Work order
For each line in the records, produce an exact copy.

Collected data:
Computed values

Q: What does HSE06 give for a V_P^{0} center (site 4 of 5) in Ga3Al5P5As3 [Cm] (32-atom cell) (remark: doubtful)?
A: The calculated largest eigenvalue gap in the neighborhood of the Fermi level is 0.636 eV, the total magnetic moment per cell is 0.500 μ_B and the maximum atom-resolved spin moment is 0.051 μ_B.

Q: What does r2SCAN give for the (11-20) surface of TaNiCu [P-6m2] (8.3 Å film)?
A: The γ_surf is 2.60 J/m^2.

Q: What does r2SCAN give for Zr3CoNi2Al3 [P-62m]?
A: The ΔHf is -0.61 eV per atom.

Task: estimate the r2SCAN result for Bi substituting for Pb (site 2 of 2) in Pb6Se5 [C2/m] (1 in 18) (remark: doubtful: the cells may differ in a second way, such as a distortion that only some of them made, so their differences needn't come from the stated change).
Answer: DOS near EF (about ±0.4 eV) 0.216 states/eV per atom

Q: What does GAM give for a Br_O center in antiperovskite Ba3SnO (1 in 8)?
A: The calculated energy separation between the highest filled and lowest empty states is 0.000 eV.

Q: What does r2SCAN give for ordered NiZr0.25Ti0.75 [I4/mmm]?
A: The volume is 14.1 A^3/atom.

Task: estimate the PBEsol+DMFT result for TiNbFe4 [F-43m].
Answer: max. long-lived d moment (PM state) 0.822 μ_B and instantaneous d-shell moment (maximum over sites) 1.999 μ_B

Q: What does r2SCAN give for the (001) surface of Co2Pt4Ni3 [C2/m] (12.8 Å film)?
A: The work function Φ is 4.91 eV.

Q: What does PBEsol give for a Fe_Ni center in Ru3NiAl4 [I4/mmm] (1 in 4)?
A: The a-axis lattice constant is 4.166 angstrom, the unit-cell parameter c is 11.83 angstrom, the doped-site bond distance d_avg, averaged over the 8 nearest neighbours is 2.548 angstrom and the per-atom volume change ΔV/V0 is 0.082 %.

Q: What does PET-MAD-S 1.6 (machine-learned potential) give for Mg3Zr4 [I4/mmm]?
A: The elastic modulus C11 is 88.25 GPa, the elastic modulus C12 is 10.42 GPa, the elastic modulus C13 is 44.01 GPa, the elastic modulus C33 is 76.88 GPa and the elastic modulus C44 is 41.32 GPa.

Task: estimate the BEEF-vdW result for stannite Cu2ZnGeS4 [I-42m].
Answer: calculated energy separation between the highest filled and lowest empty states 0.365 eV

Q: What does r2SCAN give for the (100) surface of TiGeO4 [C2/m] (14.0 Å film)?
A: The γ_surf is 1.29 J/m^2.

Simulation summary

When Bi4Pb2ZnHg (I-4, tetragonal) (at the lattice parameters of HgZnSn2Bi4) is calculated with PBEsol, the average DOS within approximately ±0.2 eV of the Fermi level is 0.221 states/eV per atom. When Rh3MgIn2 (P-3m1) is calculated with PET-OMAD-S (machine-learned potential), the atomic volume is 16 Å^3/atom. We ran PET-OMAD-S (machine-learned potential) on CdAgPdHf (F-43m, cubic) and found that its atomic volume is 18 Å^3/atom. We ran PBEsol on KSeO4 (P-1, triclinic) and found that its shear modulus (VRH average) is 8.60 GPa, its aggregate Young's modulus Y (VRH) is 22.02 GPa, its largest normal-mode wavenumber at the simulation cell's Brillouin-zone center is 932.2 cm⁻¹, its isotropic Poisson ratio (VRH) is 0.280, its longitudinal sound speed in the polycrystalline material is 3.135 km/s and its aggregate shear-wave velocity VS is 1.733 km/s. When InSbTeO6 (P312, trigonal) is calculated with MACE-MPA-0 (machine-learned potential), the lowest Γ-point phonon frequency excluding acoustic modes (imaginary reported as negative) is 60.48 cm⁻¹. We ran r2SCAN on MoRuGe (P-6m2) and found that its product of resistivity and electron mean free path in the ab plane is 13.11 10⁻¹⁶ Ω m² and its (ρλ)_c is 16.17 10⁻¹⁶ Ω m². When SrSb2HfO6 (R3, rhombohedral) is calculated with HISS (remark: doubtful), the bulk modulus B is 63 GPa. When B33 HfNi (Cmcm) is calculated with PBEsol, the λep is 0.379 and the electron mean free path at room temperature is 5.789 nm. We ran PBEsol on Hg3S2Se (P-4m2, tetragonal) and found that its shear modulus (VRH average) is 15.15 GPa, its aggregate Young's modulus Y (VRH) is 41.76 GPa, its elastic constant C11 is 83.87 GPa, its elastic constant C12 is 36.41 GPa, its elastic constant C13 is 51.72 GPa and its elastic constant C33 is 67.27 GPa. We ran BLYP on CsPN2 (Fd-3m) (remark: doubtful: it includes the strain energy of another functional's geometry) and found that its formation energy per atom is -0.2 eV per atom. We ran r2SCAN on CdPbAgNaCl6 (R3, rhombohedral) and found that its largest normal-mode wavenumber at the simulation cell's Brillouin-zone center is 246.3 cm⁻¹ and its mixing energy relative to Na2PbCdCl6 and Ag2PbCdCl6 in the R3 structure is 0.416 meV atom⁻¹. We ran LDA on VMgN2 (R-3m, rhombohedral) and found that its calculated energy gap is 0.0 eV. We ran HSE06 on NbTl2RbSe4 (I-42m, tetragonal) and found that its calculated energy gap is 2.7 eV. When MoTaTi2C4 (P2/m, monoclinic) is calculated with PET-OMat-S (machine-learned potential), the bulk modulus B is 290 GPa. When SrCu2Ge2 (I4/mmm) is calculated with PBEsol, the (ρλ)_c is 9.923 10⁻¹⁶ Ω m². We ran PBEsol on CuCa2O3 (Immm, orthorhombic) (+2% equibiaxial strain in (100)) and found that its lowest Γ-point phonon frequency excluding acoustic modes (imaginary reported as negative) is 155.3 cm⁻¹.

Output of the exercise
Computed values

Q: What does HSE06 give for a V_P^{0} center (site 4 of 5) in Ga3Al5P5As3 [Cm] (32-atom cell) (remark: doubtful)?
A: The calculated largest eigenvalue gap in the neighborhood of the Fermi level is 0.636 eV, the total magnetic moment per cell is 0.500 μ_B and the maximum atom-resolved spin moment is 0.051 μ_B.

Q: What does r2SCAN give for the (11-20) surface of TaNiCu [P-6m2] (8.3 Å film)?
A: The γ_surf is 2.60 J/m^2.

Q: What does r2SCAN give for Zr3CoNi2Al3 [P-62m]?
A: The ΔHf is -0.61 eV per atom.

Task: estimate the r2SCAN result for Bi substituting for Pb (site 2 of 2) in Pb6Se5 [C2/m] (1 in 18) (remark: doubtful: the cells may differ in a second way, such as a distortion that only some of them made, so their differences needn't come from the stated change).
Answer: DOS near EF (about ±0.4 eV) 0.216 states/eV per atom

Q: What does GAM give for a Br_O center in antiperovskite Ba3SnO (1 in 8)?
A: The calculated energy separation between the highest filled and lowest empty states is 0.000 eV.

Q: What does r2SCAN give for ordered NiZr0.25Ti0.75 [I4/mmm]?
A: The volume is 14.1 A^3/atom.

Task: estimate the PBEsol+DMFT result for TiNbFe4 [F-43m].
Answer: max. long-lived d moment (PM state) 0.822 μ_B and instantaneous d-shell moment (maximum over sites) 1.999 μ_B

Q: What does r2SCAN give for the (001) surface of Co2Pt4Ni3 [C2/m] (12.8 Å film)?
A: The work function Φ is 4.91 eV.

Q: What does PBEsol give for a Fe_Ni center in Ru3NiAl4 [I4/mmm] (1 in 4)?
A: The a-axis lattice constant is 4.166 angstrom, the unit-cell parameter c is 11.83 angstrom, the doped-site bond distance d_avg, averaged over the 8 nearest neighbours is 2.548 angstrom and the per-atom volume change ΔV/V0 is 0.082 %.

Q: What does PET-MAD-S 1.6 (machine-learned potential) give for Mg3Zr4 [I4/mmm]?
A: The elastic modulus C11 is 88.25 GPa, the elastic modulus C12 is 10.42 GPa, the elastic modulus C13 is 44.01 GPa, the elastic modulus C33 is 76.88 GPa and the elastic modulus C44 is 41.32 GPa.

Task: estimate the BEEF-vdW result for stannite Cu2ZnGeS4 [I-42m].
Answer: calculated energy separation between the highest filled and lowest empty states 0.365 eV

Q: What does r2SCAN give for the (100) surface of TiGeO4 [C2/m] (14.0 Å film)?
A: The γ_surf is 1.29 J/m^2.

Simulation summary

When Bi4Pb2ZnHg (I-4, tetragonal) (at the lattice parameters of HgZnSn2Bi4) is calculated with PBEsol, the average DOS within approximately ±0.2 eV of the Fermi level is 0.221 states/eV per atom. When Rh3MgIn2 (P-3m1) is calculated with PET-OMAD-S (machine-learned potential), the atomic volume is 16 Å^3/atom. We ran PET-OMAD-S (machine-learned potential) on CdAgPdHf (F-43m, cubic) and found that its atomic volume is 18 Å^3/atom. We ran PBEsol on KSeO4 (P-1, triclinic) and found that its shear modulus (VRH average) is 8.60 GPa, its aggregate Young's modulus Y (VRH) is 22.02 GPa, its largest normal-mode wavenumber at the simulation cell's Brillouin-zone center is 932.2 cm⁻¹, its isotropic Poisson ratio (VRH) is 0.280, its longitudinal sound speed in the polycrystalline material is 3.135 km/s and its aggregate shear-wave velocity VS is 1.733 km/s. When InSbTeO6 (P312, trigonal) is calculated with MACE-MPA-0 (machine-learned potential), the lowest Γ-point phonon frequency excluding acoustic modes (imaginary reported as negative) is 60.48 cm⁻¹. We ran r2SCAN on MoRuGe (P-6m2) and found that its product of resistivity and electron mean free path in the ab plane is 13.11 10⁻¹⁶ Ω m² and its (ρλ)_c is 16.17 10⁻¹⁶ Ω m². When SrSb2HfO6 (R3, rhombohedral) is calculated with HISS (remark: doubtful), the bulk modulus B is 63 GPa. When B33 HfNi (Cmcm) is calculated with PBEsol, the λep is 0.379 and the electron mean free path at room temperature is 5.789 nm. We ran PBEsol on Hg3S2Se (P-4m2, tetragonal) and found that its shear modulus (VRH average) is 15.15 GPa, its aggregate Young's modulus Y (VRH) is 41.76 GPa, its elastic constant C11 is 83.87 GPa, its elastic constant C12 is 36.41 GPa, its elastic constant C13 is 51.72 GPa and its elastic constant C33 is 67.27 GPa. We ran BLYP on CsPN2 (Fd-3m) (remark: doubtful: it includes the strain energy of another functional's geometry) and found that its formation energy per atom is -0.2 eV per atom. We ran r2SCAN on CdPbAgNaCl6 (R3, rhombohedral) and found that its largest normal-mode wavenumber at the simulation cell's Brillouin-zone center is 246.3 cm⁻¹ and its mixing energy relative to Na2PbCdCl6 and Ag2PbCdCl6 in the R3 structure is 0.416 meV atom⁻¹. We ran LDA on VMgN2 (R-3m, rhombohedral) and found that its calculated energy gap is 0.0 eV. We ran HSE06 on NbTl2RbSe4 (I-42m, tetragonal) and found that its calculated energy gap is 2.7 eV. When MoTaTi2C4 (P2/m, monoclinic) is calculated with PET-OMat-S (machine-learned potential), the bulk modulus B is 290 GPa. When SrCu2Ge2 (I4/mmm) is calculated with PBEsol, the (ρλ)_c is 9.923 10⁻¹⁶ Ω m². We ran PBEsol on CuCa2O3 (Immm, orthorhombic) (+2% equibiaxial strain in (100)) and found that its lowest Γ-point phonon frequency excluding acoustic modes (imaginary reported as negative) is 155.3 cm⁻¹.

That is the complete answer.